REQUIRED WORK
Among the entries that follow, the required portion opens with the line containing "Cs 9.091 9.204 15.422" and closes with the line containing "Hf 1.022 0.941 18.289". Give that portion again exactly, and nothing else.

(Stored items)
# # # #

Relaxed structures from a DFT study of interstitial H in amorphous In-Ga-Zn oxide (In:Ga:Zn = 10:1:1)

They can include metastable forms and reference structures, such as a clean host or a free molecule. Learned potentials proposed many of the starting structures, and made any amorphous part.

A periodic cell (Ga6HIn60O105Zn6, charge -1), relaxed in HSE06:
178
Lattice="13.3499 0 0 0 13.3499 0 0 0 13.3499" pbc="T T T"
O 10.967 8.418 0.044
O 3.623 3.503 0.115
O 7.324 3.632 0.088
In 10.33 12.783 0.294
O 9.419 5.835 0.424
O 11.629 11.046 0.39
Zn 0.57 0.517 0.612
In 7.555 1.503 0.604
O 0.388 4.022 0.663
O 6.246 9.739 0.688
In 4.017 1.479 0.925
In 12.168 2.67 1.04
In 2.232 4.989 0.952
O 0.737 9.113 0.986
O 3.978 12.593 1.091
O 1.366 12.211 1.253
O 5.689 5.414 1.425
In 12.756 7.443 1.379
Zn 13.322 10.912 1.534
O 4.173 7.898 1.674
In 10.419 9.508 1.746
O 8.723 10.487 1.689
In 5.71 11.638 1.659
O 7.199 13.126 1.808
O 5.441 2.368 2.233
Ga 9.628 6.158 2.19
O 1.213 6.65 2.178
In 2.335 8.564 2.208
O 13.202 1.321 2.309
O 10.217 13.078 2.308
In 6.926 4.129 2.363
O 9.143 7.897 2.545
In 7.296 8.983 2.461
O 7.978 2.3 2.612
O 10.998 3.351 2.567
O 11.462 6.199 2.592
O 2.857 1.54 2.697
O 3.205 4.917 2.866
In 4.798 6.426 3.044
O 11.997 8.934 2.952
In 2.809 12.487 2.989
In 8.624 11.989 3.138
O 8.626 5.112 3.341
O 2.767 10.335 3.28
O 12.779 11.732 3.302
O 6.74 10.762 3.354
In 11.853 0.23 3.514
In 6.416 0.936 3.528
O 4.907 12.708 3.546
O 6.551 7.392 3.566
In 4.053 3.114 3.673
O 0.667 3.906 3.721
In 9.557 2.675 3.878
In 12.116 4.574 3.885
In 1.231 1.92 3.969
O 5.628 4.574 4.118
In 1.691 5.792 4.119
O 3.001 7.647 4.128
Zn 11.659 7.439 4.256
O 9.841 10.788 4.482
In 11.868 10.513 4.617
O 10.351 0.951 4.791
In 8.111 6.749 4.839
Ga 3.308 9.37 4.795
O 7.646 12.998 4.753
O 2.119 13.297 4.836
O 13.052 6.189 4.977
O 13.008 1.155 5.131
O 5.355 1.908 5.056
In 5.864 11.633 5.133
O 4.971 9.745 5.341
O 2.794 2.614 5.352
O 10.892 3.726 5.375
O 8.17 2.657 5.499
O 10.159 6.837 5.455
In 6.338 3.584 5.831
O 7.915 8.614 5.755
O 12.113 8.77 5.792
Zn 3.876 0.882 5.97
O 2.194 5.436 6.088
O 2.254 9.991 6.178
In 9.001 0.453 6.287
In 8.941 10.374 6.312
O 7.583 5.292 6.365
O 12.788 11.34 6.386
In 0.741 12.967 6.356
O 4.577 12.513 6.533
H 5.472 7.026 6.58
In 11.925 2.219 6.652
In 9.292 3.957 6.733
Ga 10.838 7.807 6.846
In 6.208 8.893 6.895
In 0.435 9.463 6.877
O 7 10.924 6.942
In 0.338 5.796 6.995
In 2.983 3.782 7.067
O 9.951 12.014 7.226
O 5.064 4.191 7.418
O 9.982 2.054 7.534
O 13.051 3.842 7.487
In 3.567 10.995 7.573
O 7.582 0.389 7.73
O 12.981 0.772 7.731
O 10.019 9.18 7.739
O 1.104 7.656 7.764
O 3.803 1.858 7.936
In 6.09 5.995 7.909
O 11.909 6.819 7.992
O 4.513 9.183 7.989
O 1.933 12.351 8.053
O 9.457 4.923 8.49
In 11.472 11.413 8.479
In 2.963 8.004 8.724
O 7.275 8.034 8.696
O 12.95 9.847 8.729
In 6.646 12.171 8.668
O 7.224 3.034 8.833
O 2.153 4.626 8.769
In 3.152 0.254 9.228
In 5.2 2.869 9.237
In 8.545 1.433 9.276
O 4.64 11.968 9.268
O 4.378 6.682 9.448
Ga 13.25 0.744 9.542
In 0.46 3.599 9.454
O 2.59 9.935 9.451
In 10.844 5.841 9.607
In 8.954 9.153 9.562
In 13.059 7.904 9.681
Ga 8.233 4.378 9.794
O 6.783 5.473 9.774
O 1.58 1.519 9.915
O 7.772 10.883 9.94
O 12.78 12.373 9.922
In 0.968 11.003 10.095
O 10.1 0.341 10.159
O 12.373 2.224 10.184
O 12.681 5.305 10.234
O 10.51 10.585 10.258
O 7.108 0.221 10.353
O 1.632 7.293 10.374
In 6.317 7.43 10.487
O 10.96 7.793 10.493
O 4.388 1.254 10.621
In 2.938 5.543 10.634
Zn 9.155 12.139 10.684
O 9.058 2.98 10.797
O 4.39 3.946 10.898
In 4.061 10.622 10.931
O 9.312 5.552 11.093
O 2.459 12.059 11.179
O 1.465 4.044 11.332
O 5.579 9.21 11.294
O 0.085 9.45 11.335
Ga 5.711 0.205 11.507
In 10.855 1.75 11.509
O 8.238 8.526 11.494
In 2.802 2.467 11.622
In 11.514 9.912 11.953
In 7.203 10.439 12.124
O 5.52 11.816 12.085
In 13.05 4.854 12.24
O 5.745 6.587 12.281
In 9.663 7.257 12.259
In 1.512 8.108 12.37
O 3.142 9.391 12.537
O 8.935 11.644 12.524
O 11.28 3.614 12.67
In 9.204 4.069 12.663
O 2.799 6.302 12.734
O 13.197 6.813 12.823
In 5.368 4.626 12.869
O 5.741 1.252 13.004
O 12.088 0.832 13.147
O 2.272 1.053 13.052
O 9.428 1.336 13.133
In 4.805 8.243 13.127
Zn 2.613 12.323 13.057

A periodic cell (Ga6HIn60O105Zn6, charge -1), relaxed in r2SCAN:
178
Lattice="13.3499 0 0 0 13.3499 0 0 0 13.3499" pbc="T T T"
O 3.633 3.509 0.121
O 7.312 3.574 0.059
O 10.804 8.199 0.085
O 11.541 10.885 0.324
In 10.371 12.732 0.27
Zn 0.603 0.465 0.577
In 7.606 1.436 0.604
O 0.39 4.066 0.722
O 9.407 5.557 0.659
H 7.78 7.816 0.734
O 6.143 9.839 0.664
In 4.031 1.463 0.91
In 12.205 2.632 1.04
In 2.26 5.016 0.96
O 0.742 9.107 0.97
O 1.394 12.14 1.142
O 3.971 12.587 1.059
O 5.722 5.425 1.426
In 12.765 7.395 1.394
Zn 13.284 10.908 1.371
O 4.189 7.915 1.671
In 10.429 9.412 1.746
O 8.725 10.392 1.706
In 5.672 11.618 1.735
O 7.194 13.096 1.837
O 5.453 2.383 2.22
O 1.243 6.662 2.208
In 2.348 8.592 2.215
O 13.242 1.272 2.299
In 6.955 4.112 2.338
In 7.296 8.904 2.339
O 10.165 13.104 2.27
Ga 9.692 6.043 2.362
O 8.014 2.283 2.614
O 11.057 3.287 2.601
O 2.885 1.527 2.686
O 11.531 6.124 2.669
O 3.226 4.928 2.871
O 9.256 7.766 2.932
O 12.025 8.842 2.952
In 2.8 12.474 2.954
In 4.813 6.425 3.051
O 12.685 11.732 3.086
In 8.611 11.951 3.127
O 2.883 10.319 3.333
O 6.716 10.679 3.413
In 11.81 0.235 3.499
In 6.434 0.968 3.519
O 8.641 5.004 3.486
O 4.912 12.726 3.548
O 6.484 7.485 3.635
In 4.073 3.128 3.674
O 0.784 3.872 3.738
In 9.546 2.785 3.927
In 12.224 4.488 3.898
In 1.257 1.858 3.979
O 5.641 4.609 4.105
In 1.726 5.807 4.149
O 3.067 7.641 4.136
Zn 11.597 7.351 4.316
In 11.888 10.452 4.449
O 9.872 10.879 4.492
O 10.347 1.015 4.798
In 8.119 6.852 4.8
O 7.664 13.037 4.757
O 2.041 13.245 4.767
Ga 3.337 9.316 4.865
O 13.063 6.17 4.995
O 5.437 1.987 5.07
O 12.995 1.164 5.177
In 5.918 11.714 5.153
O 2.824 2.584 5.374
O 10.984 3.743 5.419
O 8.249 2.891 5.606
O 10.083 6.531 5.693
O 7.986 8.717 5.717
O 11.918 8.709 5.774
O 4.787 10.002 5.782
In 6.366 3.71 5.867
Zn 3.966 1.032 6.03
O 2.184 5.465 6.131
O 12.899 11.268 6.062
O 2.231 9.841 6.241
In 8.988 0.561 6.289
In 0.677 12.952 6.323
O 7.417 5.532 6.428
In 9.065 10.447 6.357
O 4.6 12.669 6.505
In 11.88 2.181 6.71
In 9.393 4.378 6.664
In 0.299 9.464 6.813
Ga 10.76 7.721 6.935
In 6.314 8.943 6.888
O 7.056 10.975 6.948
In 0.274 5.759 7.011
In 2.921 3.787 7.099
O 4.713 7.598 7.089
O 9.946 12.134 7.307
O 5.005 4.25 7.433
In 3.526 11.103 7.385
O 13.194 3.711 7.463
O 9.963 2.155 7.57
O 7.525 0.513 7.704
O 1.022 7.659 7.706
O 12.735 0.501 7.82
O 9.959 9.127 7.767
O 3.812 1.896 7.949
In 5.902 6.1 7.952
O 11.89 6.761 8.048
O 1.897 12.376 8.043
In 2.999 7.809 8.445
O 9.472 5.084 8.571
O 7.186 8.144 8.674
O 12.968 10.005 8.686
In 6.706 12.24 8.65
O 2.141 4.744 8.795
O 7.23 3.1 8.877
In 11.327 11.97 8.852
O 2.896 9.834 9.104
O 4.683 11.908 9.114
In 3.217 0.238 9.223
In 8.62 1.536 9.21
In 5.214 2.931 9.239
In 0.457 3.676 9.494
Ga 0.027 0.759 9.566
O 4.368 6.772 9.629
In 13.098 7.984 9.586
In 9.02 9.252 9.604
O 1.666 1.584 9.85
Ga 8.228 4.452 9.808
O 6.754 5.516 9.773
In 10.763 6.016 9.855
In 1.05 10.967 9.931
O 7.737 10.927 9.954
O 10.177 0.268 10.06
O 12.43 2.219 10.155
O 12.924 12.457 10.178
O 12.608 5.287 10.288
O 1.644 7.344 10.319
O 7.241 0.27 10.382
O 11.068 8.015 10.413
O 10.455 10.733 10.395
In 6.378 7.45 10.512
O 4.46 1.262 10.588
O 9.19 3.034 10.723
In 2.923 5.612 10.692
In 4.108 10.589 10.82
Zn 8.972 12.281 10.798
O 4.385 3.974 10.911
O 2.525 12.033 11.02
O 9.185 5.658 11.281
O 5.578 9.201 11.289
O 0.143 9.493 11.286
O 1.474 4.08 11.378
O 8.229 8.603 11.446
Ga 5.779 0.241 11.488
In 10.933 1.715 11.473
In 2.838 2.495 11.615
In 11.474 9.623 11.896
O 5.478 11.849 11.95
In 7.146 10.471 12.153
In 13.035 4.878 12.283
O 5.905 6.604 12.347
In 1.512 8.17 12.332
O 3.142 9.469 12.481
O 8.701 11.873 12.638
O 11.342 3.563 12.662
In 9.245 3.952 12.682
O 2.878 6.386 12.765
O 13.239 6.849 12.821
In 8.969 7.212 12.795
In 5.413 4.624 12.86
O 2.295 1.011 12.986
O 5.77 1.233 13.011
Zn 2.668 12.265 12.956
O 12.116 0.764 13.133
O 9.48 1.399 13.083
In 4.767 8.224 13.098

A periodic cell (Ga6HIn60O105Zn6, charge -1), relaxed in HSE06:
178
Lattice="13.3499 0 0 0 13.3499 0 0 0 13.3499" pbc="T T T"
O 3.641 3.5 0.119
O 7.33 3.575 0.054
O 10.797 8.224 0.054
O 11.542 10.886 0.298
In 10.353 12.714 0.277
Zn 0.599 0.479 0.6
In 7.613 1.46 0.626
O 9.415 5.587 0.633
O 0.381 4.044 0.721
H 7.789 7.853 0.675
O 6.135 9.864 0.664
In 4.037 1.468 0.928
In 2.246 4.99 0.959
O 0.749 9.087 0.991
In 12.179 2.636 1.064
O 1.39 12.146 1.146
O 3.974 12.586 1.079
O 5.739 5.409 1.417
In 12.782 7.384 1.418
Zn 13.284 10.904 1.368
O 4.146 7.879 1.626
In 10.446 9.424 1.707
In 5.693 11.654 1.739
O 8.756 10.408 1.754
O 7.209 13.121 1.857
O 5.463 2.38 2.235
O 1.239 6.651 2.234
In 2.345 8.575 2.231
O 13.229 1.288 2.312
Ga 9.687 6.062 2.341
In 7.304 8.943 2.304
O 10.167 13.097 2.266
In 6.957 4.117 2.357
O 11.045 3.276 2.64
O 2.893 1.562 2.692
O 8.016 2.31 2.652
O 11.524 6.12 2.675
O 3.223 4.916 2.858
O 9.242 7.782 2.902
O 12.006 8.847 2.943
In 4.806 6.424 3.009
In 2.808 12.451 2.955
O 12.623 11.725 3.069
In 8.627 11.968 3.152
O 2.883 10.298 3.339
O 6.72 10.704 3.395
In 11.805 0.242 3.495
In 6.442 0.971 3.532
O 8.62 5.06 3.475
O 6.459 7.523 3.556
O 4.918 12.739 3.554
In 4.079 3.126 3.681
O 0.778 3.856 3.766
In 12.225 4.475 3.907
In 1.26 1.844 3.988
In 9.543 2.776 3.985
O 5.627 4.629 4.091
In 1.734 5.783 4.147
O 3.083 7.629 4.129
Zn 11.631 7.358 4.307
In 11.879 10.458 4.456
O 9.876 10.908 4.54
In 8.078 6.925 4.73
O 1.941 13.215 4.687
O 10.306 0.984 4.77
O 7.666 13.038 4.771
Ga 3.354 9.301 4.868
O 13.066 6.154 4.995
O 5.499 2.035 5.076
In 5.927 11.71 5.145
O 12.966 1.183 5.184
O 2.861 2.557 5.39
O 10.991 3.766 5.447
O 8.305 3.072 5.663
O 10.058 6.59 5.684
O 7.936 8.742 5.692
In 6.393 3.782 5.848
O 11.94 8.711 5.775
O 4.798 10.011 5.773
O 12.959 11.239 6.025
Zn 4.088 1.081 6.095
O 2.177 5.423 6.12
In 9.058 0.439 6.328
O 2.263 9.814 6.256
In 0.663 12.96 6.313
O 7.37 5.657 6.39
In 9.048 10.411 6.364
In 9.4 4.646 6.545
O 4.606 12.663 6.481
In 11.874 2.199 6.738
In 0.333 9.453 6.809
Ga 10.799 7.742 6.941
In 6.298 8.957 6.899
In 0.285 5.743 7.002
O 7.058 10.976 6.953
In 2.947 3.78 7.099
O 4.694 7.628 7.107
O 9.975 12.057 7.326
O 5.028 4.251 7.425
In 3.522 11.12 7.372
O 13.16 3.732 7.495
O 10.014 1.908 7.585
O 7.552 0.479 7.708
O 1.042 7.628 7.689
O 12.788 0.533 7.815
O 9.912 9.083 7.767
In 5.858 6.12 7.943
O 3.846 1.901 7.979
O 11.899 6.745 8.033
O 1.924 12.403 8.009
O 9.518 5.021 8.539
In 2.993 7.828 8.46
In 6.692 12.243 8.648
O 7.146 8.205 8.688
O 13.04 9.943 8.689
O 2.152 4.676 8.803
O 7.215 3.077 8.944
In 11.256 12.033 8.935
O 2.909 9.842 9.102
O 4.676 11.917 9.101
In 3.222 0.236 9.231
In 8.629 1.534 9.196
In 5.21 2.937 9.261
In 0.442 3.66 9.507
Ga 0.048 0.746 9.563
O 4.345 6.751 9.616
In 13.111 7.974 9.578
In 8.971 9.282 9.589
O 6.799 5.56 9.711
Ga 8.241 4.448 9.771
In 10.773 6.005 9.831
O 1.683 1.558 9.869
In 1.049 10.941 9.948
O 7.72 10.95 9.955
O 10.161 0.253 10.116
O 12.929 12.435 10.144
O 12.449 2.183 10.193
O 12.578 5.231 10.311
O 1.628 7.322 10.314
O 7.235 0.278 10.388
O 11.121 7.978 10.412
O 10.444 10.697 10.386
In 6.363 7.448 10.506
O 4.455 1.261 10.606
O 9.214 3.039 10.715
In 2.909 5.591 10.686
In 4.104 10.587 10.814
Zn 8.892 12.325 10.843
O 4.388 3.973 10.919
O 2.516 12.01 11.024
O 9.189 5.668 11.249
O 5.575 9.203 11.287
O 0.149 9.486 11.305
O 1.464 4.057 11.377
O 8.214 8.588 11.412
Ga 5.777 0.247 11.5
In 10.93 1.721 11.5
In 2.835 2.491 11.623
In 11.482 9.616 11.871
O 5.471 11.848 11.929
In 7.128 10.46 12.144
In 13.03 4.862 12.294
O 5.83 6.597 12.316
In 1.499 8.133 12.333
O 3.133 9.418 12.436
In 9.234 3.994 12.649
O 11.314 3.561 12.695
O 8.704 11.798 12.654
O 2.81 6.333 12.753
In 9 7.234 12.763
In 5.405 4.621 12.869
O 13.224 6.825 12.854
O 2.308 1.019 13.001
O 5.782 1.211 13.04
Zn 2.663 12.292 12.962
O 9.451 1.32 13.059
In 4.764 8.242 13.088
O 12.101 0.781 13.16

# # # #

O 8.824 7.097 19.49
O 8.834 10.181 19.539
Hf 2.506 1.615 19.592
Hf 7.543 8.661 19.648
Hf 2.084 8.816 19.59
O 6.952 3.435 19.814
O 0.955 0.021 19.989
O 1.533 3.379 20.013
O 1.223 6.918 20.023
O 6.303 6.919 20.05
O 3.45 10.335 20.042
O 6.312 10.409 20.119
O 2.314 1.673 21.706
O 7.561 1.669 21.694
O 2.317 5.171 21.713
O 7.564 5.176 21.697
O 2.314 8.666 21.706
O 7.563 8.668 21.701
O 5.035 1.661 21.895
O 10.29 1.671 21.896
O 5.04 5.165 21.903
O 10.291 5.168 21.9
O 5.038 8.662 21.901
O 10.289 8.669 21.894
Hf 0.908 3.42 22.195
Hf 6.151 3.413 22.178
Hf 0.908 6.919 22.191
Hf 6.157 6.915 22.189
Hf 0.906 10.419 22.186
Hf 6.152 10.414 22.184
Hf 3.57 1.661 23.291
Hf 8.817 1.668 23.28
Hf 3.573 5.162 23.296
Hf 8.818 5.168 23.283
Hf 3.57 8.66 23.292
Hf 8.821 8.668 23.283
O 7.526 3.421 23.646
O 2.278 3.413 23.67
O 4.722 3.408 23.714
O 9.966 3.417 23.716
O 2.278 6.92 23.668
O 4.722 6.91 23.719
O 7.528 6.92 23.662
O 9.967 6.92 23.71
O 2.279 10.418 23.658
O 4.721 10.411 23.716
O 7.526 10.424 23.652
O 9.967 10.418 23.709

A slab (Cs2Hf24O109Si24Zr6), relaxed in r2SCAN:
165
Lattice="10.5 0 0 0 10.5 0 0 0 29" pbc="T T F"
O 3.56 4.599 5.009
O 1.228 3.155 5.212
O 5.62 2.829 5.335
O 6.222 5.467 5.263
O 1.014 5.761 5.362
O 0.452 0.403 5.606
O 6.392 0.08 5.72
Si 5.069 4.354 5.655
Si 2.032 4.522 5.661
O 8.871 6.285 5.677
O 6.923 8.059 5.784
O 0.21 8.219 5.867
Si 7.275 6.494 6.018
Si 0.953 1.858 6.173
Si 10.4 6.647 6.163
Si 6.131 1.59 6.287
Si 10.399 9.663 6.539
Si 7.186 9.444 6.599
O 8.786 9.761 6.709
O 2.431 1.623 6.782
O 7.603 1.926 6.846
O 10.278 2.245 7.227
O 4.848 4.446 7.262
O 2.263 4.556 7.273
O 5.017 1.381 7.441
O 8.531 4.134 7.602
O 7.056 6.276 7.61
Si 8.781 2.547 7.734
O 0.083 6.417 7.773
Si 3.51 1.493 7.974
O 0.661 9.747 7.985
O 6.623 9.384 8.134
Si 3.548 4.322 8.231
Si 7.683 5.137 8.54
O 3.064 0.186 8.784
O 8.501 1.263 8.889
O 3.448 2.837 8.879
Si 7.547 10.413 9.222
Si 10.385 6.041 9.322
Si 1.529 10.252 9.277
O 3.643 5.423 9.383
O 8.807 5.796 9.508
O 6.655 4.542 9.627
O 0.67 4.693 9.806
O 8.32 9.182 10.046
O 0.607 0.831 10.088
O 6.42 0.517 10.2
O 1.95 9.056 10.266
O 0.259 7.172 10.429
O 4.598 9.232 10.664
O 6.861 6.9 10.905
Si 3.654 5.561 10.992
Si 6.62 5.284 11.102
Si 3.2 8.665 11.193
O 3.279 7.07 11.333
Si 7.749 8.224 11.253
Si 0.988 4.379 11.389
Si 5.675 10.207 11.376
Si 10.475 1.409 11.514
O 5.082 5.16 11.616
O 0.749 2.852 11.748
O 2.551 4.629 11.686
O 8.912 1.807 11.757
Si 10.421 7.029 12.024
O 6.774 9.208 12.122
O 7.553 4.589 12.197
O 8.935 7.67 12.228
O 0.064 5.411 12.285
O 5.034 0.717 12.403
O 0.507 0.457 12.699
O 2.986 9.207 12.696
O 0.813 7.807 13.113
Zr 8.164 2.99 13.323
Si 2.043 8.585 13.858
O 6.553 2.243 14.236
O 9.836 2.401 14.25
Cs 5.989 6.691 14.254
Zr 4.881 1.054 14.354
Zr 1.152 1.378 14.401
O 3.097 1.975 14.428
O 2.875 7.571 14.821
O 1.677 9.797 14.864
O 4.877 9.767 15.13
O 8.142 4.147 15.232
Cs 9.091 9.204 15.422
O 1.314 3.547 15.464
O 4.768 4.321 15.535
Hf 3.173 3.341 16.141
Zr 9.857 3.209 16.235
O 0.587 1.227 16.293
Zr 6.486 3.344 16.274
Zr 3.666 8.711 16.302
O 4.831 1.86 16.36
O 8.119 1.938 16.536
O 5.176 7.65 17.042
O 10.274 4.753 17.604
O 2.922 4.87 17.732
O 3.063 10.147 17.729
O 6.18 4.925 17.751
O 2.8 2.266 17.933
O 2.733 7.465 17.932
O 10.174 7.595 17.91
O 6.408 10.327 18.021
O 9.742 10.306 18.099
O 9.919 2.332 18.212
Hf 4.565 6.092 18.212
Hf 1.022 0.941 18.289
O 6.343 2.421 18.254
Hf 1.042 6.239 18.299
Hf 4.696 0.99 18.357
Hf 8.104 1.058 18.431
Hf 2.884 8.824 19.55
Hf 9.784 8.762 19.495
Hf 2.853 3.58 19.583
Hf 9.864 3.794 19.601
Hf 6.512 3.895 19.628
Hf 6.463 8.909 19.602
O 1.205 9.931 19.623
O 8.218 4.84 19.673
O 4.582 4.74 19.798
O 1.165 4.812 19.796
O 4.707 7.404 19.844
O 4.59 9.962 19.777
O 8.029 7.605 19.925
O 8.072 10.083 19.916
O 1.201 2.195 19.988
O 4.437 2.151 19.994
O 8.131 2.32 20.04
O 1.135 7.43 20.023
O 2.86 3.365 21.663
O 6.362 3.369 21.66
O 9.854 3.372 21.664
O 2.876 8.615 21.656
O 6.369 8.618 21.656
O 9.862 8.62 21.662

# # # #

OUTPUT FOR THIS EXERCISE
Cs 9.091 9.204 15.422
O 1.314 3.547 15.464
O 4.768 4.321 15.535
Hf 3.173 3.341 16.141
Zr 9.857 3.209 16.235
O 0.587 1.227 16.293
Zr 6.486 3.344 16.274
Zr 3.666 8.711 16.302
O 4.831 1.86 16.36
O 8.119 1.938 16.536
O 5.176 7.65 17.042
O 10.274 4.753 17.604
O 2.922 4.87 17.732
O 3.063 10.147 17.729
O 6.18 4.925 17.751
O 2.8 2.266 17.933
O 2.733 7.465 17.932
O 10.174 7.595 17.91
O 6.408 10.327 18.021
O 9.742 10.306 18.099
O 9.919 2.332 18.212
Hf 4.565 6.092 18.212
Hf 1.022 0.941 18.289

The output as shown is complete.